**INSTRUCTIONS TO FOLLOW:** Only lines containing the string "frequency" belong in the answer; copy all of them from the entries.

Saved data entries:
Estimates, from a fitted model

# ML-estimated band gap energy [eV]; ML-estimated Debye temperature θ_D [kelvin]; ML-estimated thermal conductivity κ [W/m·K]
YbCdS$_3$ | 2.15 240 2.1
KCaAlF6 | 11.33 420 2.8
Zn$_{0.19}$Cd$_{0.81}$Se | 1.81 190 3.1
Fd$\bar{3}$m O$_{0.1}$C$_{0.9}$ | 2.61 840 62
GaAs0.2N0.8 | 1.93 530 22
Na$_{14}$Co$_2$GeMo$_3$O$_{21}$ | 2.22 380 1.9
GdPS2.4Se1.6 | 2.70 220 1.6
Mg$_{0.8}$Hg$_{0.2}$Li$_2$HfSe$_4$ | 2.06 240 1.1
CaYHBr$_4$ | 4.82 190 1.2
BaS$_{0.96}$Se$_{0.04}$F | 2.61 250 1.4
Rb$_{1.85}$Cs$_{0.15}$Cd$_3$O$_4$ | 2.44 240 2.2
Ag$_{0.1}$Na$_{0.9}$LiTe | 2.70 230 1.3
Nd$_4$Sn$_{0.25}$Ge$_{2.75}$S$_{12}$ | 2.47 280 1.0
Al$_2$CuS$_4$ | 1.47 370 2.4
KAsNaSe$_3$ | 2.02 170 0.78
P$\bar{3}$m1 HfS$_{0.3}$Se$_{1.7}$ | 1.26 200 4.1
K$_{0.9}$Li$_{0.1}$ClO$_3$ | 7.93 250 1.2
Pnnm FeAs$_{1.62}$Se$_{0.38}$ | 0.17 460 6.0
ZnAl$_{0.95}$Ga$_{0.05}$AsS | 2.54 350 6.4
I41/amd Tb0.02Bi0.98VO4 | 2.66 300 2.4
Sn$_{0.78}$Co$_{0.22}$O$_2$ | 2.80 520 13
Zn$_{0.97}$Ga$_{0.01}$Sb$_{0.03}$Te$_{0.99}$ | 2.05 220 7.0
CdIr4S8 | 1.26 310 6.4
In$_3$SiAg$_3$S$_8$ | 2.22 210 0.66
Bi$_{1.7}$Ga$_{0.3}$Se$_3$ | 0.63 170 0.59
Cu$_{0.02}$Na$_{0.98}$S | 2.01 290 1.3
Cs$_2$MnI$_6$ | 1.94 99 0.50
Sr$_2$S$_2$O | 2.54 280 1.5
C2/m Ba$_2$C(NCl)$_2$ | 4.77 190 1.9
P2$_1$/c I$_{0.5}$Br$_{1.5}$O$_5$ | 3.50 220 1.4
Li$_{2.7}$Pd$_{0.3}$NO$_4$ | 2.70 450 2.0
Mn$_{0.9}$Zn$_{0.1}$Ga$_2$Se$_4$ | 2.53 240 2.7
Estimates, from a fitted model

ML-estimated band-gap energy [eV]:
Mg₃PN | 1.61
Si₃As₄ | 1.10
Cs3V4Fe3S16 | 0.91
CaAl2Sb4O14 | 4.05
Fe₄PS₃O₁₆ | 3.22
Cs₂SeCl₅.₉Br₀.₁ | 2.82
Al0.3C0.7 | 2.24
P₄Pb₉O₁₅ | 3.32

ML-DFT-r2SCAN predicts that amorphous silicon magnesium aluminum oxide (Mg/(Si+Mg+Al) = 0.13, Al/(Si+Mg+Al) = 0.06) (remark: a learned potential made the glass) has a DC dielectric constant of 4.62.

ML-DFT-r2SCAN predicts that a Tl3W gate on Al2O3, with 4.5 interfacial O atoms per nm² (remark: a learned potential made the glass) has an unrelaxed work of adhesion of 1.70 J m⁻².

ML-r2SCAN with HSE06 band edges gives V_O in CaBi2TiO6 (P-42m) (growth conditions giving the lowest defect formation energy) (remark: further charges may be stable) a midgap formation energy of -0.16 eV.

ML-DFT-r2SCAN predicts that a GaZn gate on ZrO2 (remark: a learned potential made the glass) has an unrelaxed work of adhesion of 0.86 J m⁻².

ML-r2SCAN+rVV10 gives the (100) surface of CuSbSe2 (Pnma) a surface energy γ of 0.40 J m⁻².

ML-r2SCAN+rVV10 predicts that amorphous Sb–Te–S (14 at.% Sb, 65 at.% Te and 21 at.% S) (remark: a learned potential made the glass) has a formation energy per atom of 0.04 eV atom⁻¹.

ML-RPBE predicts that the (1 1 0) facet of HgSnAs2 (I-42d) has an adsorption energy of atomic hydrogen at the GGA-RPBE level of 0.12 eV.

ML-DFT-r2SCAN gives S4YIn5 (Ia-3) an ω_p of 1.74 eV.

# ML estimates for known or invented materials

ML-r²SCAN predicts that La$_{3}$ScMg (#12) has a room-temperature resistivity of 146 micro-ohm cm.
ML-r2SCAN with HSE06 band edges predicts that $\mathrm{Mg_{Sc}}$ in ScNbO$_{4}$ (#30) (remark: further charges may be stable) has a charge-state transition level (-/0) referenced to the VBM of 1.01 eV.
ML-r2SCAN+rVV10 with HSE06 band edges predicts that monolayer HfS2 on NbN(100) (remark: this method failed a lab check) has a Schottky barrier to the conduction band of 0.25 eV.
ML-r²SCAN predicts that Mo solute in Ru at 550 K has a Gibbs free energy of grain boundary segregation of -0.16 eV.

...

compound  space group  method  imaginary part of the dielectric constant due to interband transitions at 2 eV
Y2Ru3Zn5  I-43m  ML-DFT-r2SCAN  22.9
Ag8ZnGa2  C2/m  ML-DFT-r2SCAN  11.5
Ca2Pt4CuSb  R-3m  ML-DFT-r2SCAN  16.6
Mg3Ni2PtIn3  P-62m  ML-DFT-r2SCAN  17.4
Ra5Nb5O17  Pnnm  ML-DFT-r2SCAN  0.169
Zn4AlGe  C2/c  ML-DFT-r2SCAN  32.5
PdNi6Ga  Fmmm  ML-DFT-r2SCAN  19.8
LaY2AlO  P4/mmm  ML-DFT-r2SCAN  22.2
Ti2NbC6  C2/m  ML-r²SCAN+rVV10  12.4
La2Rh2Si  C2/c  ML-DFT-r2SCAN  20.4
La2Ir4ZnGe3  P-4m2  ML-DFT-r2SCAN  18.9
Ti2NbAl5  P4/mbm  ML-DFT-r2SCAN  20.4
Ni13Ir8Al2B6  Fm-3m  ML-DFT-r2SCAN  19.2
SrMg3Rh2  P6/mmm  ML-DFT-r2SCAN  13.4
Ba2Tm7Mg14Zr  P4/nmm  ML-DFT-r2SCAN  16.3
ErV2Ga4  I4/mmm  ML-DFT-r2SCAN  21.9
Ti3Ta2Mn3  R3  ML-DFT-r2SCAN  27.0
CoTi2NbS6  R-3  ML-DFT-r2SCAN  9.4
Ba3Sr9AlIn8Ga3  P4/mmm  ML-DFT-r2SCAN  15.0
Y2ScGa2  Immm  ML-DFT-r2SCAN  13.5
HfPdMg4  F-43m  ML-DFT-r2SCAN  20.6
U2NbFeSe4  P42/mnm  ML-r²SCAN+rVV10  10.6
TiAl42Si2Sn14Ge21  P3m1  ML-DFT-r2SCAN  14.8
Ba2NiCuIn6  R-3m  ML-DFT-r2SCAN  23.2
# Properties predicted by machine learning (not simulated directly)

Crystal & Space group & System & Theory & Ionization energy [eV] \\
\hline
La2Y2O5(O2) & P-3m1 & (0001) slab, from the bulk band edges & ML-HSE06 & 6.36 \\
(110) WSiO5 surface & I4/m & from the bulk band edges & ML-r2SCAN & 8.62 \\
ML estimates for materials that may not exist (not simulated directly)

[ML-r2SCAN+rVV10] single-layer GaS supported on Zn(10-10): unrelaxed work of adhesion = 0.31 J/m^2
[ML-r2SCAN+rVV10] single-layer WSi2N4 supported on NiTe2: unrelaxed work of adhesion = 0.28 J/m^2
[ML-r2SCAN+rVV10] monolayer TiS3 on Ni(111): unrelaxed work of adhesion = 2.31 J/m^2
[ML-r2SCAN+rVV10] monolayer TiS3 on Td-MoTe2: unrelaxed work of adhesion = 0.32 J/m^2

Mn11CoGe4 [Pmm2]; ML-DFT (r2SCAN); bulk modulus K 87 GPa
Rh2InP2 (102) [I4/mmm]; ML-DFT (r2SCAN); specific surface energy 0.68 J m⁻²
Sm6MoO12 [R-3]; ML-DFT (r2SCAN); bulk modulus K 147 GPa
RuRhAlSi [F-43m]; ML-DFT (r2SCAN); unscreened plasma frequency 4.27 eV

==

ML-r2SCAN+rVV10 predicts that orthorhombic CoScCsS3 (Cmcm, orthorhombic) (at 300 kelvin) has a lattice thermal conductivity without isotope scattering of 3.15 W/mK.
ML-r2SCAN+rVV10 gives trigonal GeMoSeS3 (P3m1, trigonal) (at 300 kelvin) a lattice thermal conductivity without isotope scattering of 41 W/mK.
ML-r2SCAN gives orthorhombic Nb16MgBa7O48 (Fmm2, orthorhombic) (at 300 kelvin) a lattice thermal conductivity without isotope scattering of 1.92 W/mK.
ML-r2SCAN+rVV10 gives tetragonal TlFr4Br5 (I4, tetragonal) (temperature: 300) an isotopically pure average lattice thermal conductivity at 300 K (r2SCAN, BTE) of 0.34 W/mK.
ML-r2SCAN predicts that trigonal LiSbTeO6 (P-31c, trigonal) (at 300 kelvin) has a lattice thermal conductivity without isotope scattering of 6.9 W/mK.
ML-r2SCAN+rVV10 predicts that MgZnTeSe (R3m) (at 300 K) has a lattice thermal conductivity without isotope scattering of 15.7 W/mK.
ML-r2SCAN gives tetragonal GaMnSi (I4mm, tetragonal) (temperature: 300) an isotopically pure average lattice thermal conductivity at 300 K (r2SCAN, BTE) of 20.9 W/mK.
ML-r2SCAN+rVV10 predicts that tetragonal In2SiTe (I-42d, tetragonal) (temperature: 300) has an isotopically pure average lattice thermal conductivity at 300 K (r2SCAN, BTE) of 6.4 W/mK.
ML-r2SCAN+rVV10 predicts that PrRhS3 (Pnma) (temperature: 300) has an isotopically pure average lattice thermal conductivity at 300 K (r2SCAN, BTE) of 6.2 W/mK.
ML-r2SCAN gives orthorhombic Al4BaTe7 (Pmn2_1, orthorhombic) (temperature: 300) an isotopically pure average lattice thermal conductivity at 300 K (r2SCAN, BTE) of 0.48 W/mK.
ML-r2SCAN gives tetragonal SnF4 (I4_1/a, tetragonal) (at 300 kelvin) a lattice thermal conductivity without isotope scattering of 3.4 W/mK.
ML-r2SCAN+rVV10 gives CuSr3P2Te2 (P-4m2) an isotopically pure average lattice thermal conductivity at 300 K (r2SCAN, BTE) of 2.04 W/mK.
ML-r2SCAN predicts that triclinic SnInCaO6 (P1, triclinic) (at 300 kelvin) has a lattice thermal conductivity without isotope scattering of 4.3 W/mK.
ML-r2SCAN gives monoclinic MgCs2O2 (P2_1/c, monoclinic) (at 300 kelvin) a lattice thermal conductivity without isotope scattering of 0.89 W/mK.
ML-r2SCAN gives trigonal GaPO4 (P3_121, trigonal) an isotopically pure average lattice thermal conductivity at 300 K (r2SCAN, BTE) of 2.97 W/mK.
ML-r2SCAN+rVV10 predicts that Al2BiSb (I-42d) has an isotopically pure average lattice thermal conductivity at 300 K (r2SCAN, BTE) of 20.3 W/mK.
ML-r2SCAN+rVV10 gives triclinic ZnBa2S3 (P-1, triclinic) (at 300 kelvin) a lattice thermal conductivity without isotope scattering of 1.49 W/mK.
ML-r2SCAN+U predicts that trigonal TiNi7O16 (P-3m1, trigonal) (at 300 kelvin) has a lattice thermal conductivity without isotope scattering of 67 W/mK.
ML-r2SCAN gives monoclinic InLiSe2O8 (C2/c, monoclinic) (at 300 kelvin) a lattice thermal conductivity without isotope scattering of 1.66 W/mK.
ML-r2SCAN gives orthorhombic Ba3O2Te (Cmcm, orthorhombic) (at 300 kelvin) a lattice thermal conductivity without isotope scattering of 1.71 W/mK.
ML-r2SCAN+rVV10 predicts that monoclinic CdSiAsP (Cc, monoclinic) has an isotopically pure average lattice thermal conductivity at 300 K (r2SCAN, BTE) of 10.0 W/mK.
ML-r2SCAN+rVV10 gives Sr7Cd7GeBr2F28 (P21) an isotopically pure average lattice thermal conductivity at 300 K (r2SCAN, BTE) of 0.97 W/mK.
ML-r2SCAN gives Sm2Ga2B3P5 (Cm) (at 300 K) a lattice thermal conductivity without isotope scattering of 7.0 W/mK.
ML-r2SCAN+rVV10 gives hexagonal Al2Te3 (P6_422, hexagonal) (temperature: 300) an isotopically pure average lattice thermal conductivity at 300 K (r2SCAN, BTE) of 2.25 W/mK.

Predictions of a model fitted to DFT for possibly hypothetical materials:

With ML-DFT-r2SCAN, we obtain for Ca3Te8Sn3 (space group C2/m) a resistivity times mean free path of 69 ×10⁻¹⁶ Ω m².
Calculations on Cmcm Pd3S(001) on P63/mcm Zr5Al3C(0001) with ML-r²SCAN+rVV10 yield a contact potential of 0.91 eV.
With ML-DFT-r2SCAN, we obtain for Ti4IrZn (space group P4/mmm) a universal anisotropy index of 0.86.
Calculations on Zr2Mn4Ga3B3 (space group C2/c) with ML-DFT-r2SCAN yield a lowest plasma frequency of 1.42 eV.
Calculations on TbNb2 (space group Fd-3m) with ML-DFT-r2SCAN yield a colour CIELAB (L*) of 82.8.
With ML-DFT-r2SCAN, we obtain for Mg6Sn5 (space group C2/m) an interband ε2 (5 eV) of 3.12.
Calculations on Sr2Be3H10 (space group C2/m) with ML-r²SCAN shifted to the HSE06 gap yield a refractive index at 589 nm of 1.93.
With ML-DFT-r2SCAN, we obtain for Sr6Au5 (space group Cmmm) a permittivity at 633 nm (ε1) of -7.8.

**YOUR RESPONSE:**
RuRhAlSi [F-43m]; ML-DFT (r2SCAN); unscreened plasma frequency 4.27 eV
Calculations on Zr2Mn4Ga3B3 (space group C2/c) with ML-DFT-r2SCAN yield a lowest plasma frequency of 1.42 eV.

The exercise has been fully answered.